About this exercise:
Beneath this line are the data; copy exactly the part of them that opens with the line containing "Estimates, from a fitted model" and closes with the line containing "NbNi2 | 268", and only that part.

### Listed records

ML estimates for materials that may not exist

Task: estimate the ML-r2SCAN meta-GGA result for a-ZrO2 covered by crystalline Mo3WC4, with 2 interfacial O atoms per nm² (remark: a learned potential made the glass; this method failed a lab check).
Answer: WF_eff 4.52 eV

Task: estimate the ML-r2SCAN meta-GGA result for Cu3Zr on amorphous Al2O3 (remark: a learned potential made the glass; this method failed a lab check).
Answer: WF_eff 3.90 eV

Task: estimate the ML-r2SCAN meta-GGA result for a-HfO2 covered by BaGa, with 2 interfacial O atoms per nm² (remark: a learned potential made the glass; this method failed a lab check).
Answer: WF_eff 3.35 eV

Q: What does ML-r2SCAN meta-GGA give for a-SiO2 covered by Zn3Lu (remark: a learned potential made the glass; this method failed a lab check)?
A: The WF_eff is 3.70 eV.

Q: What does ML-r2SCAN meta-GGA give for a-ZrO2 covered by Au3Pt (remark: a learned potential made the glass; this method failed a lab check)?
A: The WF_eff is 4.97 eV.

Task: estimate the ML-r2SCAN meta-GGA result for PtSi on amorphous ZrO2 (remark: a learned potential made the glass; this method failed a lab check).
Answer: WF_eff 4.19 eV

Q: What does ML-r2SCAN meta-GGA give for a-ZrO2 covered by largely disordered SrZr (remark: a learned potential made the glass; this method failed a lab check)?
A: The WF_eff is 3.52 eV.

Q: What does ML-r2SCAN meta-GGA give for a-Al2O3 covered by crystalline Hf3TaN4, with 2 interfacial O atoms per nm² (remark: a learned potential made the glass; this method failed a lab check)?
A: The WF_eff is 4.51 eV.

Within ML-r2SCAN with HSE06 band edges, an interstitial P atom in Ti3Ca2O8 [C2/m] (in the growth that favours it most) (remark: further charges may be stable) is found to have a formation energy with Fermi level in mid gap of -2.2 eV.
Estimates, from a fitted model

# ML-estimated C11 [GPa]
ZrNi2O4 | 286
La3Ga6Rh | 134
Rb3P2Br13 | 16.9
F2 | 6.3
MgFe2TeO6 | 179
Mg0.982Sr0.018O2H2 | 155
Zr0.29Nb0.71 | 178
Fe0.83Ni0.17 | 198
TmSc2B2C | 292
K4SnS4 | 33.6
Fe0.88Ni0.12 | 195
Sn7Mo3 | 174
VMoIr | 437
Sm0.25Tb0.75 | 64
LiRhF4 [I41/a] | 116
HoRh2B2Ge | 284
Zn2Si | 135
cubic AlInAs2 [F-43m, no. 216] | 100
Fe2SiGeC | 335
Lu2Si2Se7 | 81
NbNi2 | 268
K2AgBiCl6 | 40.3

Neural-network predictions

Calculations on Zn3YS4 (space group Cmmm) with ML-r²SCAN+rVV10 yield a longitudinal sound velocity vL of 5.1 km s⁻¹.
Calculations on Ba4Bi3SbO12 (space group C2/m) with ML-DFT (r2SCAN) yield an E(VB) − E(VB−1) of 0.60 eV.
Calculations on Al8Si9P22 (space group P4212) (at 300 K) with ML-r²SCAN+rVV10 yield a frequency below which phonons contribute 90% of κL of 144 cm-1.
With ML-DFT (r2SCAN), we obtain for Pt3Ga4 (space group Ia-3d) a reflectance (λ = 633 nm) of 51 %.
Calculations on BaSbO2 (space group P4/mmm) with ML-DFT (r2SCAN) yield an optical absorption per unit volume of a small spherical particle in water between 700 and 1350 nm of 8.1 μm²/μm³.
Calculations on La3Hf4Zr10Ga2Cu6 (space group P1) with ML-DFT (r2SCAN) yield an imaginary dielectric function ε2 (interband only) at 0.75 eV of 58.
Calculations on CdRh2SnO6 (space group R3) with ML-r²SCAN+U shifted to the HSE06 gap yield an ordinary index no at 589 nm (E ⊥ c) of 2.8.
With ML-DFT (r2SCAN), we obtain for Cr2Al (space group I4/mmm) an imaginary dielectric function ε2 (interband only) at 3 eV of 22.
compound & symmetry & theory & bulk modulus [GPa] \\
\hline
Ag2ScTi2S6 & P42/mmc & ML-r2SCAN & 77 \\
LiNaSiCl6 & P-31c & ML-r2SCAN & 19.7 \\
VRh4CuIn2 & P4/mmm & ML-r2SCAN & 195 \\
Li3LaZn5In4C6N2 & P-1 & ML-r2SCAN & 69 \\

Estimates from a network trained on simulations for possibly hypothetical materials

SmInF<sub>6</sub> (Fm-3m, no. 225), (3 1 1) surface, from the bulk band edges | ML-DFT (r2SCAN) (remark: 4f levels left out) | IP 10.06 eV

######

Exercise solution:
Estimates, from a fitted model

# ML-estimated C11 [GPa]
ZrNi2O4 | 286
La3Ga6Rh | 134
Rb3P2Br13 | 16.9
F2 | 6.3
MgFe2TeO6 | 179
Mg0.982Sr0.018O2H2 | 155
Zr0.29Nb0.71 | 178
Fe0.83Ni0.17 | 198
TmSc2B2C | 292
K4SnS4 | 33.6
Fe0.88Ni0.12 | 195
Sn7Mo3 | 174
VMoIr | 437
Sm0.25Tb0.75 | 64
LiRhF4 [I41/a] | 116
HoRh2B2Ge | 284
Zn2Si | 135
cubic AlInAs2 [F-43m, no. 216] | 100
Fe2SiGeC | 335
Lu2Si2Se7 | 81
NbNi2 | 268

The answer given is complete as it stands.